- _PROBLEM_
Only one portion of the data is to be written out: from the line bearing "r²SCAN run on Mg3Ni2In4" through the line bearing "r²SCAN run on FrTaN2". Write it exactly as it appears.

- _THE INPUT_
_ _ _ _

r²SCAN run on Ag2Zn2Al3 [P21/c, no. 14] finished: mean atomic volume = 17 Å3/atom
r²SCAN run on Hf2Co6B [Fm-3m, no. 225] finished: mean atomic volume = 12 Å3/atom
r2SCAN+rVV10 run on Sr3AsN [Imma, no. 74] finished: mean atomic volume = 26 Å3/atom
r²SCAN run on Y2ScMg [Cmmm] finished: mean atomic volume = 29 Å3/atom
r²SCAN run on Zr2FeNiSb2 [R3m, no. 160] finished: mean atomic volume = 19 Å3/atom
r2SCAN+rVV10 run on Cs2ReI6 [Fm-3m, no. 225] finished: mean atomic volume = 41 Å3/atom
r²SCAN run on Y5Pd4Al [P4/mmm, no. 123] finished: mean atomic volume = 22 Å3/atom
r2SCAN+U run on Fe2Cr(PO4)3 [R-3c, no. 167] finished: mean atomic volume = 12 Å3/atom
r2SCAN+U run on Ac2ZnCrO6 [P4/mmm] finished: mean atomic volume = 12 Å3/atom
r²SCAN run on Y3CoAl3 [C2/m, no. 12] finished: mean atomic volume = 22 Å3/atom
r²SCAN run on CrNi3Pt [C2/m, no. 12] finished: mean atomic volume = 12 Å3/atom
r2SCAN+rVV10 run on Cs5RuO4F2 [Amm2, no. 38] finished: mean atomic volume = 25 Å3/atom
r²SCAN run on Mg3Ni2In4 [C2/m, no. 12] finished: mean atomic volume = 20 Å3/atom
r²SCAN run on Y6BiAs3S2 [C2/m, no. 12] finished: mean atomic volume = 25 Å3/atom
r²SCAN run on FrTaN2 [Fd-3m] finished: mean atomic volume = 22 Å3/atom
r2SCAN+U run on Zn2Fe7O12 [I41/amd, no. 141] finished: mean atomic volume = 11 Å3/atom
r²SCAN run on CaAuSi [P-6m2, no. 187] finished: mean atomic volume = 22 Å3/atom
r2SCAN+U run on Na2Ni2TeO6 [C2/m, no. 12] finished: mean atomic volume = 12 Å3/atom
r²SCAN run on ErMgAg [P-62m, no. 189] finished: mean atomic volume = 23 Å3/atom
r²SCAN run on SrNiSn4 [Cmcm, no. 63] finished: mean atomic volume = 25 Å3/atom
r²SCAN run on FePdPtAu [P4mm, no. 99] finished: mean atomic volume = 15 Å3/atom
r2SCAN+rVV10 run on ordered Ba0.5Ca0.5LaSe2 [P2/m, no. 10] finished: mean atomic volume = 29 Å3/atom
r2SCAN+U run on Mn2ZrNbO8 [Cmmm] finished: mean atomic volume = 11 Å3/atom
r²SCAN run on Y5Au2In [I4/mcm, no. 140] finished: mean atomic volume = 27 Å3/atom
r2SCAN+rVV10 run on Y3Se [P-6m2] finished: mean atomic volume = 29 Å3/atom
r2SCAN+rVV10 run on La7GaCl12 [R-3] finished: mean atomic volume = 31 Å3/atom
r2SCAN+U run on EuCu(CO3)2 [C2/c] finished: mean atomic volume = 11 Å3/atom
r²SCAN run on Zn2Al7 [P-31m, no. 162] finished: mean atomic volume = 16 Å3/atom
r2SCAN+rVV10 run on C19H12BrN3O2 [P-1, no. 2] finished: mean atomic volume = 11 Å3/atom
r²SCAN run on Mg4Ir2AlSi [P-6m2, no. 187] finished: mean atomic volume = 17 Å3/atom
r2SCAN+rVV10 run on KHgPdCl6 [C2] finished: mean atomic volume = 28 Å3/atom
r2SCAN+rVV10 run on Na3AgNp2Te6 [C2/m, no. 12] finished: mean atomic volume = 31 Å3/atom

_ _ _ _

- _RESULT OF THE TASK_
r²SCAN run on Mg3Ni2In4 [C2/m, no. 12] finished: mean atomic volume = 20 Å3/atom
r²SCAN run on Y6BiAs3S2 [C2/m, no. 12] finished: mean atomic volume = 25 Å3/atom
r²SCAN run on FrTaN2 [Fd-3m] finished: mean atomic volume = 22 Å3/atom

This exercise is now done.